What this task involves — Copy the lines below verbatim. Begin with the first and end with the line containing "We ran HISS".

(Saved data entries)
We ran r2SCAN meta-GGA on Cu on Si's site in 4H-SiC (P63mc) (on the hexagonal site of Si, net spin 3 μB at charge 0 and 2 μB at charge -1) (remark: from an extrapolated curve; such barriers missed their lab check, and real ones can be far lower) and found that its classical electron trapping barrier from configuration-coordinate potential energy curves, defect charge 0 before capture is 1.81 eV.
When an interstitial Co atom in zinc-blende Si₀.₅Ge₀.₅ (F-43m) (ordered-alloy cell, N↑ − N↓ equivalent to 2 μB with defect charge +1 and 3 μB with defect charge 0) is calculated with HISS (remark: such barriers missed their lab check, and real ones can be far lower), the classical electron trapping barrier from configuration-coordinate potential energy curves, defect charge +1 before capture is 0.11 eV and the electron capture barrier from Marcus theory (initial charge state +1) is 0.09 eV.
We ran HISS on N on Si's site in beta-Si3N4 (P63/m) (net spin 0 μB at charge -3 and 1 μB at charge -4, in a metastable form at charge -3) (remark: a lower electronic state was found; one charge is never the lowest (negative U); the same atoms are lower as another defect; an unsure charge correction; one vibration describes it poorly; such barriers missed their lab check, and real ones can be far lower) and found that its classical electron trapping barrier from configuration-coordinate potential energy curves, defect charge -3 before capture is 0.40 eV.
When Si at the Hf position in monoclinic hafnium(IV) oxide (net magnetization 0 μB (q = 0), 1 μB (q = -1), metastable geometry for q = 0) is calculated with r2SCAN meta-GGA (remark: one vibration describes it poorly; from an extrapolated curve; such barriers missed their lab check, and real ones can be far lower), the classical electron trapping barrier from configuration-coordinate potential energy curves, defect charge 0 before capture is 0.44 eV and the electron capture barrier from Marcus theory (initial charge state 0) is 0.22 eV.
When a vacancy of In in InGaZnO4 (P2/m) (with its cations ordered, on the In site with 6 O neighbours at a mean 2.19 Å, net spin 2 μB at charge -1 and 1 μB at charge -2) is calculated with HISS (remark: one charge is never the lowest (negative U); such barriers missed their lab check, and real ones can be far lower), the classical electron trapping barrier from configuration-coordinate potential energy curves, defect charge -1 before capture is 0.11 eV, the electron capture barrier from Marcus theory (initial charge state -1) is 0.13 eV and the hole capture barrier from Marcus theory (initial charge state -2) is 0.06 eV.
We ran HSE06 hybrid DFT on Os at the Zr position in m-zirconium(IV) oxide (M_tot = 3 μ_B at q = +1, M_tot = 2 μ_B at q = 0) (remark: the host also self-traps holes; such barriers missed their lab check, and real ones can be far lower) and found that its classical barrier for hole capture at charge state 0 (configuration-coordinate diagram) is 1.23 eV and its hole capture barrier from Marcus theory (initial charge state 0) is 1.09 eV.
When Pt on Si's site next to interstitial Na in diamond cubic Si (Fd-3m) (net spin 0 μB at charge +1 and 1 μB at charge 0) is calculated with r2SCAN meta-GGA (remark: the spin is unsure; the carrier changes its orbital on the way; from an extrapolated curve; such barriers missed their lab check, and real ones can be far lower), the classical electron trapping barrier from configuration-coordinate potential energy curves, defect charge +1 before capture is 0.31 eV.
When Y at the Si position in alpha-quartz silicon(IV) oxide (P3₂21) (M_tot = 2 μ_B at q = +1, M_tot = 1 μ_B at q = 0) is calculated with DD-r2SCAN (remark: it has rearranged away from the named sites; the same atoms are lower as another defect; from an extrapolated curve; such barriers missed their lab check, and real ones can be far lower), the classical barrier for hole capture at charge state 0 (configuration-coordinate diagram) is 0.22 eV.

Exercise result —
We ran r2SCAN meta-GGA on Cu on Si's site in 4H-SiC (P63mc) (on the hexagonal site of Si, net spin 3 μB at charge 0 and 2 μB at charge -1) (remark: from an extrapolated curve; such barriers missed their lab check, and real ones can be far lower) and found that its classical electron trapping barrier from configuration-coordinate potential energy curves, defect charge 0 before capture is 1.81 eV.
When an interstitial Co atom in zinc-blende Si₀.₅Ge₀.₅ (F-43m) (ordered-alloy cell, N↑ − N↓ equivalent to 2 μB with defect charge +1 and 3 μB with defect charge 0) is calculated with HISS (remark: such barriers missed their lab check, and real ones can be far lower), the classical electron trapping barrier from configuration-coordinate potential energy curves, defect charge +1 before capture is 0.11 eV and the electron capture barrier from Marcus theory (initial charge state +1) is 0.09 eV.
We ran HISS on N on Si's site in beta-Si3N4 (P63/m) (net spin 0 μB at charge -3 and 1 μB at charge -4, in a metastable form at charge -3) (remark: a lower electronic state was found; one charge is never the lowest (negative U); the same atoms are lower as another defect; an unsure charge correction; one vibration describes it poorly; such barriers missed their lab check, and real ones can be far lower) and found that its classical electron trapping barrier from configuration-coordinate potential energy curves, defect charge -3 before capture is 0.40 eV.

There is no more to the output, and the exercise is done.